# Exercise directions
The answer is a number and nothing else: the count of lines in these entries containing the word "ωPBE".

Records drawn from a dataset
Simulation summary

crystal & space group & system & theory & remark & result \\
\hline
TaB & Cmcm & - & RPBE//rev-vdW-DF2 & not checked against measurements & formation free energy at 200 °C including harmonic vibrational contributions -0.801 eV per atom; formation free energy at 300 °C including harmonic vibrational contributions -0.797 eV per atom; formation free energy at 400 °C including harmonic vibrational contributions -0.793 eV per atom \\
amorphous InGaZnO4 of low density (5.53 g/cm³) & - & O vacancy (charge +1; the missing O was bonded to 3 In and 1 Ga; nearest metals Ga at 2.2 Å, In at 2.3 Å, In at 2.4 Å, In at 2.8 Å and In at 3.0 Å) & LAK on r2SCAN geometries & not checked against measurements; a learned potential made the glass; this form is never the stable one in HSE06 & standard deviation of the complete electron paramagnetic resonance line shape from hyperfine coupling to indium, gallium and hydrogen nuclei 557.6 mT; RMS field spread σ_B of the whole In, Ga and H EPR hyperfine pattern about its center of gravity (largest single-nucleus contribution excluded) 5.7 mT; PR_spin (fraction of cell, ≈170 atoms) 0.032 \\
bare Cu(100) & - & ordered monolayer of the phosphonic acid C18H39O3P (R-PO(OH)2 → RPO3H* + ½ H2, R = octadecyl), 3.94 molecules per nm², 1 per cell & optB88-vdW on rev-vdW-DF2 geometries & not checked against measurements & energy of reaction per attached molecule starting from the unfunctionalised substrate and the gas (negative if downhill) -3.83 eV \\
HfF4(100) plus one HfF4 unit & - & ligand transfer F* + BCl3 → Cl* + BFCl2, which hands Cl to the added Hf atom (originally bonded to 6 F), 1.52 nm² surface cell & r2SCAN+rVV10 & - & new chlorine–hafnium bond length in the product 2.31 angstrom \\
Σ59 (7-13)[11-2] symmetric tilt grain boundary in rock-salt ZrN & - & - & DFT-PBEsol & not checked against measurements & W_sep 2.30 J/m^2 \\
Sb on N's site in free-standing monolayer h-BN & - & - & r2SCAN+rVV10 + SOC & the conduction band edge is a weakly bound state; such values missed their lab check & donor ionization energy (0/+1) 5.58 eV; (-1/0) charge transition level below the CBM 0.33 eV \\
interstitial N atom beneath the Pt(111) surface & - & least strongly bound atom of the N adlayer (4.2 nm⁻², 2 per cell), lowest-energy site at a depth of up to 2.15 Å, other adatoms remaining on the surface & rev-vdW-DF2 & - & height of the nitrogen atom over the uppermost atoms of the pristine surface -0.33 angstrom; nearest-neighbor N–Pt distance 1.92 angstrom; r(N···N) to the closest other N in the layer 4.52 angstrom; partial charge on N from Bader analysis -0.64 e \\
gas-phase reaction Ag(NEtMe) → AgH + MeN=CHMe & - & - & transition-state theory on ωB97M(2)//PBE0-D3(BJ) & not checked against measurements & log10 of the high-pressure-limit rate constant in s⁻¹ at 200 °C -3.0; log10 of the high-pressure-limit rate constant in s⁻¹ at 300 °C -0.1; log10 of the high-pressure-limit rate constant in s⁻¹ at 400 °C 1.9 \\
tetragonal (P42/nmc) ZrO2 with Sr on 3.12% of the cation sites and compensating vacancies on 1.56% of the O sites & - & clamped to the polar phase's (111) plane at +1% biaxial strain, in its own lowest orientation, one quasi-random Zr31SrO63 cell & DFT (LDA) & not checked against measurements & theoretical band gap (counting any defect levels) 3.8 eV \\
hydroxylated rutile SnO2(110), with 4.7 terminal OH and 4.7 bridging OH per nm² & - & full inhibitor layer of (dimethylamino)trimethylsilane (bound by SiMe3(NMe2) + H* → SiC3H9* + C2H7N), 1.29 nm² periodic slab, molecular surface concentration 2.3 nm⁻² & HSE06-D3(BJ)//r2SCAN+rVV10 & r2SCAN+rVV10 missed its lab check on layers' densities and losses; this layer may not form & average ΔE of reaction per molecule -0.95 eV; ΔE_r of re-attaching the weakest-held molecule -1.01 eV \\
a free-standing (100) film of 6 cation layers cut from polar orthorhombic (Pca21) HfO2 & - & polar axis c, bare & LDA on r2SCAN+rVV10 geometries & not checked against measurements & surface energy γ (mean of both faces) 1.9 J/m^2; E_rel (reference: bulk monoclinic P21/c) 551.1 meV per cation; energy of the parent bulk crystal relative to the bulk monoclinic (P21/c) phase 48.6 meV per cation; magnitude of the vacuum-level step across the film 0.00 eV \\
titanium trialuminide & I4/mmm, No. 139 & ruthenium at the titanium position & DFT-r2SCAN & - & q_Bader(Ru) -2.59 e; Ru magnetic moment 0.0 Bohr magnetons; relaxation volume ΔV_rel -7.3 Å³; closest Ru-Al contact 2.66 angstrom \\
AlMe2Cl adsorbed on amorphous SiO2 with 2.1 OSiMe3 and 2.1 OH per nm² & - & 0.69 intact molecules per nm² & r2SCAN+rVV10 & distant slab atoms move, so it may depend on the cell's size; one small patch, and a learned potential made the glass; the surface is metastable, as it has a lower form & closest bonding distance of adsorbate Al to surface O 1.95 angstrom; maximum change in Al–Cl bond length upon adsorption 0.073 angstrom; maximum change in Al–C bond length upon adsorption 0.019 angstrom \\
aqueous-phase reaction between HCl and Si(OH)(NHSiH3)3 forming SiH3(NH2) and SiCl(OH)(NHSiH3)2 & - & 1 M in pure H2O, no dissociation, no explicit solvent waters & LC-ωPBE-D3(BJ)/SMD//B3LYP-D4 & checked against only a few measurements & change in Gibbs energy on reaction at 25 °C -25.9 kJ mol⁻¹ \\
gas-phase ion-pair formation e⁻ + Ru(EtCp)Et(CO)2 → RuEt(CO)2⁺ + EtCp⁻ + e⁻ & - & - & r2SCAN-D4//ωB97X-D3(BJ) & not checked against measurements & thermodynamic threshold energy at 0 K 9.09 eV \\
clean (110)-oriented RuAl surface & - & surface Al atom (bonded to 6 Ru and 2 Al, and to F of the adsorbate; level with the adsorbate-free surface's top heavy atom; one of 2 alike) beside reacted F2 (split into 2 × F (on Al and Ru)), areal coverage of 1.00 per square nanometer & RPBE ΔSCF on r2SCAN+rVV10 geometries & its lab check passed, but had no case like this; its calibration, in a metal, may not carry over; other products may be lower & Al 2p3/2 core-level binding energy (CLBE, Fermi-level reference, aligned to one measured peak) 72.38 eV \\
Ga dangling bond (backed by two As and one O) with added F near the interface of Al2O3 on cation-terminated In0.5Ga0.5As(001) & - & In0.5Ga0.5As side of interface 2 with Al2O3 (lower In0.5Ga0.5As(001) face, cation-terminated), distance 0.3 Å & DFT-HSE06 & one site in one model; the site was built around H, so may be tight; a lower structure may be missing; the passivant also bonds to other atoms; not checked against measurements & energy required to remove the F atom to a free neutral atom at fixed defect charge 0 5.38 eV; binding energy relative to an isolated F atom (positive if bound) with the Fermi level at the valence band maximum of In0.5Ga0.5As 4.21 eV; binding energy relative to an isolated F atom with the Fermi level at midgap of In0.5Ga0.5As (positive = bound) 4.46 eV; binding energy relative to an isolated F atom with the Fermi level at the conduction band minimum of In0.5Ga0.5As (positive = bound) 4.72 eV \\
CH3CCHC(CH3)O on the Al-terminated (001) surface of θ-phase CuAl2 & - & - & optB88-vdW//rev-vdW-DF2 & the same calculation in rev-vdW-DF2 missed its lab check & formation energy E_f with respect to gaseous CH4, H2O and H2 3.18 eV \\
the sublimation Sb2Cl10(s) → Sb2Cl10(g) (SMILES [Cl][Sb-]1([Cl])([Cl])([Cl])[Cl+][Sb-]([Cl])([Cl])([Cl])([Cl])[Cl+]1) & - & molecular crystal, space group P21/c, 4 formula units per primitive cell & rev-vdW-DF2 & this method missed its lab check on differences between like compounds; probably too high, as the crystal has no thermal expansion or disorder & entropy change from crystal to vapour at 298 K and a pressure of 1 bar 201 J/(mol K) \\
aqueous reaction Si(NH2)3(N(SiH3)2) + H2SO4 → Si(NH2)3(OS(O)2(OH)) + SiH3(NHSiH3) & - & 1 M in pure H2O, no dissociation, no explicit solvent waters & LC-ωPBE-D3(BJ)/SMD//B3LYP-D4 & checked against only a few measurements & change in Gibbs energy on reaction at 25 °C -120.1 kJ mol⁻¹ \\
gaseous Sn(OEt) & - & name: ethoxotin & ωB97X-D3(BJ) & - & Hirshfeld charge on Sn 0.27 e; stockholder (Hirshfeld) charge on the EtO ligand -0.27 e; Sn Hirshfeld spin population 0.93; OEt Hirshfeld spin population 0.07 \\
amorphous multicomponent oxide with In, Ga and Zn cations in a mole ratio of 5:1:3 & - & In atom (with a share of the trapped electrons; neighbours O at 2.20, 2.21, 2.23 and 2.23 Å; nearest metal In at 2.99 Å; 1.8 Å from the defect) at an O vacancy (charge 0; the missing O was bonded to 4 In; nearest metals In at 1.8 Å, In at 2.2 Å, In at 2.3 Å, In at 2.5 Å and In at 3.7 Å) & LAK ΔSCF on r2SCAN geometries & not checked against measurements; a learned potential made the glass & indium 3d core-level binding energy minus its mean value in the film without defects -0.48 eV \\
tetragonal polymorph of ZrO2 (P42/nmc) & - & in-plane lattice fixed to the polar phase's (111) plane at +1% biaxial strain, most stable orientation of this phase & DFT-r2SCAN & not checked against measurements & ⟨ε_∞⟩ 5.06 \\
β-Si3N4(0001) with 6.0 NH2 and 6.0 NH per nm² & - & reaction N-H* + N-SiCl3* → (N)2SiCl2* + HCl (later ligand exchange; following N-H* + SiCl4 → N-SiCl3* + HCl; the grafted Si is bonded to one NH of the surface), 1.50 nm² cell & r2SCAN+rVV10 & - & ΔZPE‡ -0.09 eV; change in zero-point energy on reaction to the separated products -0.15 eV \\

# Answer to the exercise
2